● What you have to do
Out of the material that follows, write out exactly the lines from the line with "Th2Cu2Sn (space group" to the line with "NaB6 (space group", both ends included, and no others.
### Data for review ###
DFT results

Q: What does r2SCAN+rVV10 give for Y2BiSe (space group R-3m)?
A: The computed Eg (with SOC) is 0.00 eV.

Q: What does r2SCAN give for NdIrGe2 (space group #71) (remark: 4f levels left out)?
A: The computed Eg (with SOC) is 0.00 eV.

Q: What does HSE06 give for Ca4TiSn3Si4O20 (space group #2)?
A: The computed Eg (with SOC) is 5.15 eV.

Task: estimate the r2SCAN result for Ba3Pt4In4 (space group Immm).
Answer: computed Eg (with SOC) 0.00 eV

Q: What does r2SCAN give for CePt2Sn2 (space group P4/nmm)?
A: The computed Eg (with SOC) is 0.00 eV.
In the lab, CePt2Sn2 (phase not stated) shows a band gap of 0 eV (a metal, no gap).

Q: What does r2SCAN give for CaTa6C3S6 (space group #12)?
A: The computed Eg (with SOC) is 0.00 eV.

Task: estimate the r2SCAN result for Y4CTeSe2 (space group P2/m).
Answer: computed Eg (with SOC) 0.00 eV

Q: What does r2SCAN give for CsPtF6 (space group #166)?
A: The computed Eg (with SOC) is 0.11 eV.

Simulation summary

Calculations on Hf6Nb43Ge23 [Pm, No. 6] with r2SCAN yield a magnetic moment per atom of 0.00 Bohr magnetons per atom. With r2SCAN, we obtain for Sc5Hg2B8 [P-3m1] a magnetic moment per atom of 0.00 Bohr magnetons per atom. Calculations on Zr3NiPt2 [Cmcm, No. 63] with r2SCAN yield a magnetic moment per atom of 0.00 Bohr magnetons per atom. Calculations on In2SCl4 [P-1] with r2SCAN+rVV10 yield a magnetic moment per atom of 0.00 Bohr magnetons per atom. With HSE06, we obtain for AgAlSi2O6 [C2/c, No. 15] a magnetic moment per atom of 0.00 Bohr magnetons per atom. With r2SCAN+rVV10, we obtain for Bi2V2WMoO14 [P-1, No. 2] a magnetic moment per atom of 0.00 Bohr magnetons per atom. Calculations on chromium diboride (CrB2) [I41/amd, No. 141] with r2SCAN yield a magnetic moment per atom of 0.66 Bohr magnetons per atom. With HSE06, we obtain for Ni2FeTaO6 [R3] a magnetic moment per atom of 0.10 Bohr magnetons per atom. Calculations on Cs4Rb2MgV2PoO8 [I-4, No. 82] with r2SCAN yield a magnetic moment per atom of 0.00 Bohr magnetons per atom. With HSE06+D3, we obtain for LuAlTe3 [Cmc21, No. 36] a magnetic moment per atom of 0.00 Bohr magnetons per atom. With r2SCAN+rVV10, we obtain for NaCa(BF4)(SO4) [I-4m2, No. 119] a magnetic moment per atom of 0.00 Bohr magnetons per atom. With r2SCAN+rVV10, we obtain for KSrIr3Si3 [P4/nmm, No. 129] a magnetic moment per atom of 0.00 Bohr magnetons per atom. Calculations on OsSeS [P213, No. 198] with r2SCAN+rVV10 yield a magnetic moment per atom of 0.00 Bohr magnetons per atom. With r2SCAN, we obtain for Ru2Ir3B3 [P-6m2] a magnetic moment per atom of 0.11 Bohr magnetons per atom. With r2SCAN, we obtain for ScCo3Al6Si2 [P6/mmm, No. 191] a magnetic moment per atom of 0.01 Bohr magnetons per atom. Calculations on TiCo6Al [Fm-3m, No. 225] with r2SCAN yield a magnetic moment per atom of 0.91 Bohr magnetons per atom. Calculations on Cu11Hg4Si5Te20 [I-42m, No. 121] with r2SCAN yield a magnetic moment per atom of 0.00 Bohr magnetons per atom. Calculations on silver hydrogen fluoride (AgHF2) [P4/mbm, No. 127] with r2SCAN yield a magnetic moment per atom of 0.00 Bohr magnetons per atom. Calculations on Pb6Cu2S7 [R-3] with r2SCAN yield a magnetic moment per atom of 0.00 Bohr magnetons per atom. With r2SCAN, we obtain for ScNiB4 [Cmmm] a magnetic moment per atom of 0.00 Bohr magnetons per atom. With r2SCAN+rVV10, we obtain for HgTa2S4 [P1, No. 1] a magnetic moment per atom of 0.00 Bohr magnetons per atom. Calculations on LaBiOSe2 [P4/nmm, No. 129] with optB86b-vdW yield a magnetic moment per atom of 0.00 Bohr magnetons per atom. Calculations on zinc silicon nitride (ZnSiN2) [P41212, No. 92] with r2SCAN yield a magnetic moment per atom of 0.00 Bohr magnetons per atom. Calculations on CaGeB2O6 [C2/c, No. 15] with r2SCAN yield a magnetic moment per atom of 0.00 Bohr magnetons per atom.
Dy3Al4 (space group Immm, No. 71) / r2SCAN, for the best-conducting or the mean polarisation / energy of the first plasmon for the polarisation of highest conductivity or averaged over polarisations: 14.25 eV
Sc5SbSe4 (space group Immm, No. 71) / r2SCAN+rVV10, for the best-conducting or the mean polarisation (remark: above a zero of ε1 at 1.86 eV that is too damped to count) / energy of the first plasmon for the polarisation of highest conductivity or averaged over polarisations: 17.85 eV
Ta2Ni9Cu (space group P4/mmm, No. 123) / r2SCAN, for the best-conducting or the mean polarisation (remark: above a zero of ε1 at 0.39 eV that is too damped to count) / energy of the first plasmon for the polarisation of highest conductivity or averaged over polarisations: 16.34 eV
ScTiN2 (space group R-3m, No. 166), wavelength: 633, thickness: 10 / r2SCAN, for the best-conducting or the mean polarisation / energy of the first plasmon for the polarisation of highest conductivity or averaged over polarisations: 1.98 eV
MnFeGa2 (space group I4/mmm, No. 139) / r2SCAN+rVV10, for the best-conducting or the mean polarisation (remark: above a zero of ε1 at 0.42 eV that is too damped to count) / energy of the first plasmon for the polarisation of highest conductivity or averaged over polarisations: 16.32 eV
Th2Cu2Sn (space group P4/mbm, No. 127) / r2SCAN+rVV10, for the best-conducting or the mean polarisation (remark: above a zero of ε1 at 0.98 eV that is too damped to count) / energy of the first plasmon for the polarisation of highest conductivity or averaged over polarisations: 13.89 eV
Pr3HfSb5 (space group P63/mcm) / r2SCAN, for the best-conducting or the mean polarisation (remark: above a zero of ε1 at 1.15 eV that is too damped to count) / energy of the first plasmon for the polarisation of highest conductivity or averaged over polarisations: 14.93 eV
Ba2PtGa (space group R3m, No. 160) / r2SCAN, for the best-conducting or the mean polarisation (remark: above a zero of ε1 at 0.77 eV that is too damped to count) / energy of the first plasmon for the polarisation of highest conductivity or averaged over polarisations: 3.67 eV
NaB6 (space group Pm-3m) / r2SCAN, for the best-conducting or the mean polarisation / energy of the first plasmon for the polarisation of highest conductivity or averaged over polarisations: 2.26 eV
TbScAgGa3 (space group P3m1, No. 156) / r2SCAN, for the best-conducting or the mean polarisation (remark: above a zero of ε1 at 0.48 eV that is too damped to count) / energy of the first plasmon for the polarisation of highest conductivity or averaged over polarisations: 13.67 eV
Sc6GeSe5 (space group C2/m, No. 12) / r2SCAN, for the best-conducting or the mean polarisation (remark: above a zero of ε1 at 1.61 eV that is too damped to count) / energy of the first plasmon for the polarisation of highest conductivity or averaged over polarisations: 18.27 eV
###
● Result
Th2Cu2Sn (space group P4/mbm, No. 127) / r2SCAN+rVV10, for the best-conducting or the mean polarisation (remark: above a zero of ε1 at 0.98 eV that is too damped to count) / energy of the first plasmon for the polarisation of highest conductivity or averaged over polarisations: 13.89 eV
Pr3HfSb5 (space group P63/mcm) / r2SCAN, for the best-conducting or the mean polarisation (remark: above a zero of ε1 at 1.15 eV that is too damped to count) / energy of the first plasmon for the polarisation of highest conductivity or averaged over polarisations: 14.93 eV
Ba2PtGa (space group R3m, No. 160) / r2SCAN, for the best-conducting or the mean polarisation (remark: above a zero of ε1 at 0.77 eV that is too damped to count) / energy of the first plasmon for the polarisation of highest conductivity or averaged over polarisations: 3.67 eV
NaB6 (space group Pm-3m) / r2SCAN, for the best-conducting or the mean polarisation / energy of the first plasmon for the polarisation of highest conductivity or averaged over polarisations: 2.26 eV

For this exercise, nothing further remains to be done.